How to complete this task. Below are entries; output exactly the lines from the one with "cubic SrSe(100)/orthorhombic PtO<sub>2</sub>(110)?" to the one with "Task: estimate the estimated r2SCAN+rVV10 result for the", both included, and nothing else.

[Excerpted records — start]

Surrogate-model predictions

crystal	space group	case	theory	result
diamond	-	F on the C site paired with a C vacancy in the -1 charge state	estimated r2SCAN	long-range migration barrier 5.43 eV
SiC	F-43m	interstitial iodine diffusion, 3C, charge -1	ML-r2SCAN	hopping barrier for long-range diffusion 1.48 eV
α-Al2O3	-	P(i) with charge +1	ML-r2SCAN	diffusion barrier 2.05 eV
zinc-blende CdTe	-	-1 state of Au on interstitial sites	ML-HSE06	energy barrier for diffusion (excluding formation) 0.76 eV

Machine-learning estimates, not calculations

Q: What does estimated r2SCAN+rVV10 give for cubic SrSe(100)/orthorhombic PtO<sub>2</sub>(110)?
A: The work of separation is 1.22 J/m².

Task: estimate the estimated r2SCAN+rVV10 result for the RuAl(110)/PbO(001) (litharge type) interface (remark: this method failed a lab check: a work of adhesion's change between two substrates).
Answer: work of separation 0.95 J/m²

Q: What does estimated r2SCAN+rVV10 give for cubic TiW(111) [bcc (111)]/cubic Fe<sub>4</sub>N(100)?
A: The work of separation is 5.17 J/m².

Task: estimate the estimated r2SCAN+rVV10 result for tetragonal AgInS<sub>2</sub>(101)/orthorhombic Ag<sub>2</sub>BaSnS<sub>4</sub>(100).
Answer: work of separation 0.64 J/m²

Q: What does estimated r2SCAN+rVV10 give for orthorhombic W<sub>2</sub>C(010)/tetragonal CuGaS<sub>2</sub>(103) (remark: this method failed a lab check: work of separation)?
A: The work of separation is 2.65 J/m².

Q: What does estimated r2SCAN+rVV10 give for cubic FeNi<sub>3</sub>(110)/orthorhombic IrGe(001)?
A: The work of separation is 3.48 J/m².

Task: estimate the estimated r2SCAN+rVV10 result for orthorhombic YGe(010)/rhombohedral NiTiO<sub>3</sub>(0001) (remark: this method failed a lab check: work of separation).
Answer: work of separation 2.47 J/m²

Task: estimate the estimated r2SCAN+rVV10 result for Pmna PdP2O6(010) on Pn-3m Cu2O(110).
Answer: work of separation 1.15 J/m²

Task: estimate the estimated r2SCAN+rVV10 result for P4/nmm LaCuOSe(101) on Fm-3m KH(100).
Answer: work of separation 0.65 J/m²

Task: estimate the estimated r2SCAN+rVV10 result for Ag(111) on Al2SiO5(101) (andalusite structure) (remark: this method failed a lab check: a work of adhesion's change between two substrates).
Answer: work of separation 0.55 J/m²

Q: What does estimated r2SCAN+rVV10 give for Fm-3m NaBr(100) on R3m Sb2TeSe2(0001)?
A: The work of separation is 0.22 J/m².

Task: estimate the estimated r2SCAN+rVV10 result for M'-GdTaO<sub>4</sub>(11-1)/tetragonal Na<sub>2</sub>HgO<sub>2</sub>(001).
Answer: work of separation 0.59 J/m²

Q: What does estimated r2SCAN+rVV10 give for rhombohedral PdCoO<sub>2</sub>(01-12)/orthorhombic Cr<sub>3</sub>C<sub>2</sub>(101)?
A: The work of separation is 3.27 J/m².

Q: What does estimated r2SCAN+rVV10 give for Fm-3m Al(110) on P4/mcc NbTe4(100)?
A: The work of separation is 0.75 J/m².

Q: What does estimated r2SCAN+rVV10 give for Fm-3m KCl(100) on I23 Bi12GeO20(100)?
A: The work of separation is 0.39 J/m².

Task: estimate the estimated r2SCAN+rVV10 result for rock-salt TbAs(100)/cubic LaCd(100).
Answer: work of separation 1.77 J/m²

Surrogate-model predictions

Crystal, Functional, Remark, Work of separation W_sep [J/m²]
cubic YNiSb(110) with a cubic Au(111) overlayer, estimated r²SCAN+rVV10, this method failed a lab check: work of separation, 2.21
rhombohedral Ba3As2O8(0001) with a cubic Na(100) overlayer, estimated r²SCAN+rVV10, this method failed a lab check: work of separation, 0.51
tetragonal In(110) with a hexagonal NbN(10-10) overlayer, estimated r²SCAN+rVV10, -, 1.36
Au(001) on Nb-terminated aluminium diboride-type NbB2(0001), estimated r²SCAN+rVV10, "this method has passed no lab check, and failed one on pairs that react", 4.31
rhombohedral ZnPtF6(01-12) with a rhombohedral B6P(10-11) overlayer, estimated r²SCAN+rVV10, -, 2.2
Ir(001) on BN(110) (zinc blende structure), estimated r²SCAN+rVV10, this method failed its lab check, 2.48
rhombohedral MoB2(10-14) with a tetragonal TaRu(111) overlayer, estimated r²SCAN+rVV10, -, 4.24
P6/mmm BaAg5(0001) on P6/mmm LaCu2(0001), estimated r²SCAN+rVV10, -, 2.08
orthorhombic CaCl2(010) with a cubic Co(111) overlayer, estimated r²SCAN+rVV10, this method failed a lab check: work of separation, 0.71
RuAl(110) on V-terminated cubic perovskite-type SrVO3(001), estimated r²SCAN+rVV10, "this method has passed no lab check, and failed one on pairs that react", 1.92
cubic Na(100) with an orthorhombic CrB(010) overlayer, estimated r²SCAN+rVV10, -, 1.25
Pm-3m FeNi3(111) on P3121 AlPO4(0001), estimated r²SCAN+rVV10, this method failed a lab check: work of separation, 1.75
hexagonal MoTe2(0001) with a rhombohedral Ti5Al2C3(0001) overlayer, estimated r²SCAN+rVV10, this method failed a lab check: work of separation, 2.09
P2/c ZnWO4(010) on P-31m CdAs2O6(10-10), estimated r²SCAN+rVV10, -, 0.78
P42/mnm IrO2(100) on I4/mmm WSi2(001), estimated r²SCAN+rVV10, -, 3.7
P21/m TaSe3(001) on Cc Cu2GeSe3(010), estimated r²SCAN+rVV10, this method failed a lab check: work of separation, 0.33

[Excerpted records — finish]
[Excerpted records — start]

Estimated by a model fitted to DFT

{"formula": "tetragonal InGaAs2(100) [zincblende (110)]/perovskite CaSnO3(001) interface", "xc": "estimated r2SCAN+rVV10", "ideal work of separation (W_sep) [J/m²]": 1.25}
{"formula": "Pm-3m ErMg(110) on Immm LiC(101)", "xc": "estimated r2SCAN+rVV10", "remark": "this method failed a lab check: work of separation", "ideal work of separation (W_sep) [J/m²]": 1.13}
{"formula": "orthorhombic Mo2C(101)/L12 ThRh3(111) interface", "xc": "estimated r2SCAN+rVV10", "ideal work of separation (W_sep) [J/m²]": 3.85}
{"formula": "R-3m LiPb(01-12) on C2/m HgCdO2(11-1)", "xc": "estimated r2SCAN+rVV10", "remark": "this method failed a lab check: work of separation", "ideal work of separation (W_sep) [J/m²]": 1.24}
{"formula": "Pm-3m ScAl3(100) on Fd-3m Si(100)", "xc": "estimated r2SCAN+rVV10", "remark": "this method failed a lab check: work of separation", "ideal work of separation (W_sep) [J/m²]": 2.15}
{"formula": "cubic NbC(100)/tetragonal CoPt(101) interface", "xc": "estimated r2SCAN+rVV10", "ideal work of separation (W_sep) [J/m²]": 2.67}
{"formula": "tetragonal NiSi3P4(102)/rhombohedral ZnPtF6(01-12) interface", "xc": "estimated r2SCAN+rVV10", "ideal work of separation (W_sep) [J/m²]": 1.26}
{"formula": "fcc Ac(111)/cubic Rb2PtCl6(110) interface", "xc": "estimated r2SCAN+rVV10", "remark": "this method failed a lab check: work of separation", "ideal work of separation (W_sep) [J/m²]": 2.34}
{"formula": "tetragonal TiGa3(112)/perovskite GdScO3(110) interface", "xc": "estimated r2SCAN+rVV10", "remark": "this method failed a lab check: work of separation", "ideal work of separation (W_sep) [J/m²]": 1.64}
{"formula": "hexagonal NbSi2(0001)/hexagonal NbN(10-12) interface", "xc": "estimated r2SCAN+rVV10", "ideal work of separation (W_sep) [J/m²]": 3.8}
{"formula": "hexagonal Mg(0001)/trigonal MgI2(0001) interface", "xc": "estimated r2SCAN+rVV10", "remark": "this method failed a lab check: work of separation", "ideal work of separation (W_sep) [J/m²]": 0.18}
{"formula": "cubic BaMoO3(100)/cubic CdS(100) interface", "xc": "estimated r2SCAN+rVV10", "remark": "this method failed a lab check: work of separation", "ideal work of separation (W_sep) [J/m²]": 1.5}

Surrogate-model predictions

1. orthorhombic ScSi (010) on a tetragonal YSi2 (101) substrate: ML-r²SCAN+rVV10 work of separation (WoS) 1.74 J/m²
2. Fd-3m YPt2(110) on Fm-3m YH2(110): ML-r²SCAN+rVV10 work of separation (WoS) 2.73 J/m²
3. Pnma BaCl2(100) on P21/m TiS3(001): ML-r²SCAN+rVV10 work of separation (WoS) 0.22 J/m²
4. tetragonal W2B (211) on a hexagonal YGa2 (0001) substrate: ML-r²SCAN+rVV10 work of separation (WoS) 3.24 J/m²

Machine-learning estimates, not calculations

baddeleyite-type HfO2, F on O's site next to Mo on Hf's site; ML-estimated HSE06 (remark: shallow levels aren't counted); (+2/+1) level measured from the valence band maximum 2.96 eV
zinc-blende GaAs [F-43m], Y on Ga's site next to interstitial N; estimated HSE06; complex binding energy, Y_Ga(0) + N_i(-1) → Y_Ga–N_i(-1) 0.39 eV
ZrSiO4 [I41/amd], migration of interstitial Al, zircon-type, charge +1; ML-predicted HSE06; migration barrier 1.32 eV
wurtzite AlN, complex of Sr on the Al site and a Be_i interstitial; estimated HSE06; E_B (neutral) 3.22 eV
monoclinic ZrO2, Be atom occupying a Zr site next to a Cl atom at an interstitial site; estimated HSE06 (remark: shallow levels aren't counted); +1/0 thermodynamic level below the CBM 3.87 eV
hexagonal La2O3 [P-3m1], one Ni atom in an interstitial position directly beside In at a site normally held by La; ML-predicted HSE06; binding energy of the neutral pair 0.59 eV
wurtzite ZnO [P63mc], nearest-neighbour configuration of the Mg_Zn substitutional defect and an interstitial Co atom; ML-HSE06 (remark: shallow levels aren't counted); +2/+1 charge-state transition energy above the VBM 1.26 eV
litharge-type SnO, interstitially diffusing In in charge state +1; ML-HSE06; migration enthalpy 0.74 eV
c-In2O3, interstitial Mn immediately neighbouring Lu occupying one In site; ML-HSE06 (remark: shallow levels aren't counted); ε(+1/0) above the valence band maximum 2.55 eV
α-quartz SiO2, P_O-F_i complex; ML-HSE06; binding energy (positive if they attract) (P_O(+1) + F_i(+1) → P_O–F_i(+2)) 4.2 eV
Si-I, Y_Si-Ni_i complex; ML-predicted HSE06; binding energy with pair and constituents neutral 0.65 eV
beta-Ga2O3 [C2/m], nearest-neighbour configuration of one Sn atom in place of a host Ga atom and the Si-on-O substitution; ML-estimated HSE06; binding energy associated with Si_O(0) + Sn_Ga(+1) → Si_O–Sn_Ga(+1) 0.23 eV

[Excerpted records — finish]

Response.
Q: What does estimated r2SCAN+rVV10 give for cubic SrSe(100)/orthorhombic PtO<sub>2</sub>(110)?
A: The work of separation is 1.22 J/m².

Task: estimate the estimated r2SCAN+rVV10 result for the RuAl(110)/PbO(001) (litharge type) interface (remark: this method failed a lab check: a work of adhesion's change between two substrates).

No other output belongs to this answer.